▸ Goal of the exercise
Quote the whole listing verbatim.

-----

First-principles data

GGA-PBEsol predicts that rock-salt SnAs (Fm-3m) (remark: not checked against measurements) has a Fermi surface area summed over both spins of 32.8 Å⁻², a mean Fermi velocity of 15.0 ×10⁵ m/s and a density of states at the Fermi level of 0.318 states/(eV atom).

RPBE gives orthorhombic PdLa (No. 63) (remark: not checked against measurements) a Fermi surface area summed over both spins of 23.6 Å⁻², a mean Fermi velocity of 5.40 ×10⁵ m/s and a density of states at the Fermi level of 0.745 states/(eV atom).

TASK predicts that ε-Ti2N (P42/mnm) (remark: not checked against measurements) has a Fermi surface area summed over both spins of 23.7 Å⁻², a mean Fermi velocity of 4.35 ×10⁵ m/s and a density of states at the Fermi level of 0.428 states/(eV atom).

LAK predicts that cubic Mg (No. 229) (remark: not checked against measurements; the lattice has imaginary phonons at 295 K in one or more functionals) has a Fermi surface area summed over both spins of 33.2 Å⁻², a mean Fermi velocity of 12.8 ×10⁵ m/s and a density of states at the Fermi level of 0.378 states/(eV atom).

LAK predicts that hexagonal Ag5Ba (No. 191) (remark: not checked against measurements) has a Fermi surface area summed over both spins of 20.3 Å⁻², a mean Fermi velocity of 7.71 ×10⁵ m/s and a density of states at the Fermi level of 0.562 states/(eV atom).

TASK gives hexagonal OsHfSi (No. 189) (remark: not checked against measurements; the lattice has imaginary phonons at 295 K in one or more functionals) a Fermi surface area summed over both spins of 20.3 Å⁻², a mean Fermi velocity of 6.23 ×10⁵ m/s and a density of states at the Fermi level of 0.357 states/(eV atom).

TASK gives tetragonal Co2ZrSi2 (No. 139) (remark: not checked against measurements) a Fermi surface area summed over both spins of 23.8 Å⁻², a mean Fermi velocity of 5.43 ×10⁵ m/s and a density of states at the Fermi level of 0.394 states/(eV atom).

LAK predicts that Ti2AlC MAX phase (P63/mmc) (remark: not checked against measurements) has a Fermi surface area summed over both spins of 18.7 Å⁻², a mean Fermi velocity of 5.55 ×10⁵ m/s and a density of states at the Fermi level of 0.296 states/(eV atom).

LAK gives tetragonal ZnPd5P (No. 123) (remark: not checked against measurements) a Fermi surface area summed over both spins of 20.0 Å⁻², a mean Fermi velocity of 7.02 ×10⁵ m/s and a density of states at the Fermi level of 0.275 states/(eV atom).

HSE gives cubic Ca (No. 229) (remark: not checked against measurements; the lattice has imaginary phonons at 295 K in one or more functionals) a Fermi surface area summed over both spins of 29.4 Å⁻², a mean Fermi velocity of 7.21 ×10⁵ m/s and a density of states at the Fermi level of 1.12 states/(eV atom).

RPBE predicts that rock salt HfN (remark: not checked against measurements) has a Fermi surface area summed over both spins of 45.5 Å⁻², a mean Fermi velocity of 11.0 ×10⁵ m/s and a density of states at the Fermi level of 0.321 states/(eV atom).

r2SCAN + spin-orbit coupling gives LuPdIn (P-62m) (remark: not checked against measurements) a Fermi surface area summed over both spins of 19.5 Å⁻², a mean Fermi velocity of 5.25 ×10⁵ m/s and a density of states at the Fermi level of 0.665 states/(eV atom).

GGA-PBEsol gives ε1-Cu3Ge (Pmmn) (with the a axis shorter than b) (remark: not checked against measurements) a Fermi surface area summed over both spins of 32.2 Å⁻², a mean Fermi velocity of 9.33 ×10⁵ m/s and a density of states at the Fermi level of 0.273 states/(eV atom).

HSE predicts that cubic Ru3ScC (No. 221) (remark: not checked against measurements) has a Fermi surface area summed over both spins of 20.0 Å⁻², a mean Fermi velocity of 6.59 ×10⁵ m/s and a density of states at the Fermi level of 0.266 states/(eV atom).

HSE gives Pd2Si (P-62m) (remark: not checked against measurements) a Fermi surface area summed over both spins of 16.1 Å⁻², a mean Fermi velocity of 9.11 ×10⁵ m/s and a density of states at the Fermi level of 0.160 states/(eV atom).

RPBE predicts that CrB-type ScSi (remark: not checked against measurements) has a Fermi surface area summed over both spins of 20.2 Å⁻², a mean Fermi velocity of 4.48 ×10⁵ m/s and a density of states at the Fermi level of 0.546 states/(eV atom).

-----

▸ Written response
First-principles data

GGA-PBEsol predicts that rock-salt SnAs (Fm-3m) (remark: not checked against measurements) has a Fermi surface area summed over both spins of 32.8 Å⁻², a mean Fermi velocity of 15.0 ×10⁵ m/s and a density of states at the Fermi level of 0.318 states/(eV atom).

RPBE gives orthorhombic PdLa (No. 63) (remark: not checked against measurements) a Fermi surface area summed over both spins of 23.6 Å⁻², a mean Fermi velocity of 5.40 ×10⁵ m/s and a density of states at the Fermi level of 0.745 states/(eV atom).

TASK predicts that ε-Ti2N (P42/mnm) (remark: not checked against measurements) has a Fermi surface area summed over both spins of 23.7 Å⁻², a mean Fermi velocity of 4.35 ×10⁵ m/s and a density of states at the Fermi level of 0.428 states/(eV atom).

LAK predicts that cubic Mg (No. 229) (remark: not checked against measurements; the lattice has imaginary phonons at 295 K in one or more functionals) has a Fermi surface area summed over both spins of 33.2 Å⁻², a mean Fermi velocity of 12.8 ×10⁵ m/s and a density of states at the Fermi level of 0.378 states/(eV atom).

LAK predicts that hexagonal Ag5Ba (No. 191) (remark: not checked against measurements) has a Fermi surface area summed over both spins of 20.3 Å⁻², a mean Fermi velocity of 7.71 ×10⁵ m/s and a density of states at the Fermi level of 0.562 states/(eV atom).

TASK gives hexagonal OsHfSi (No. 189) (remark: not checked against measurements; the lattice has imaginary phonons at 295 K in one or more functionals) a Fermi surface area summed over both spins of 20.3 Å⁻², a mean Fermi velocity of 6.23 ×10⁵ m/s and a density of states at the Fermi level of 0.357 states/(eV atom).

TASK gives tetragonal Co2ZrSi2 (No. 139) (remark: not checked against measurements) a Fermi surface area summed over both spins of 23.8 Å⁻², a mean Fermi velocity of 5.43 ×10⁵ m/s and a density of states at the Fermi level of 0.394 states/(eV atom).

LAK predicts that Ti2AlC MAX phase (P63/mmc) (remark: not checked against measurements) has a Fermi surface area summed over both spins of 18.7 Å⁻², a mean Fermi velocity of 5.55 ×10⁵ m/s and a density of states at the Fermi level of 0.296 states/(eV atom).

LAK gives tetragonal ZnPd5P (No. 123) (remark: not checked against measurements) a Fermi surface area summed over both spins of 20.0 Å⁻², a mean Fermi velocity of 7.02 ×10⁵ m/s and a density of states at the Fermi level of 0.275 states/(eV atom).

HSE gives cubic Ca (No. 229) (remark: not checked against measurements; the lattice has imaginary phonons at 295 K in one or more functionals) a Fermi surface area summed over both spins of 29.4 Å⁻², a mean Fermi velocity of 7.21 ×10⁵ m/s and a density of states at the Fermi level of 1.12 states/(eV atom).

RPBE predicts that rock salt HfN (remark: not checked against measurements) has a Fermi surface area summed over both spins of 45.5 Å⁻², a mean Fermi velocity of 11.0 ×10⁵ m/s and a density of states at the Fermi level of 0.321 states/(eV atom).

r2SCAN + spin-orbit coupling gives LuPdIn (P-62m) (remark: not checked against measurements) a Fermi surface area summed over both spins of 19.5 Å⁻², a mean Fermi velocity of 5.25 ×10⁵ m/s and a density of states at the Fermi level of 0.665 states/(eV atom).

GGA-PBEsol gives ε1-Cu3Ge (Pmmn) (with the a axis shorter than b) (remark: not checked against measurements) a Fermi surface area summed over both spins of 32.2 Å⁻², a mean Fermi velocity of 9.33 ×10⁵ m/s and a density of states at the Fermi level of 0.273 states/(eV atom).

HSE predicts that cubic Ru3ScC (No. 221) (remark: not checked against measurements) has a Fermi surface area summed over both spins of 20.0 Å⁻², a mean Fermi velocity of 6.59 ×10⁵ m/s and a density of states at the Fermi level of 0.266 states/(eV atom).

HSE gives Pd2Si (P-62m) (remark: not checked against measurements) a Fermi surface area summed over both spins of 16.1 Å⁻², a mean Fermi velocity of 9.11 ×10⁵ m/s and a density of states at the Fermi level of 0.160 states/(eV atom).

RPBE predicts that CrB-type ScSi (remark: not checked against measurements) has a Fermi surface area summed over both spins of 20.2 Å⁻², a mean Fermi velocity of 4.48 ×10⁵ m/s and a density of states at the Fermi level of 0.546 states/(eV atom).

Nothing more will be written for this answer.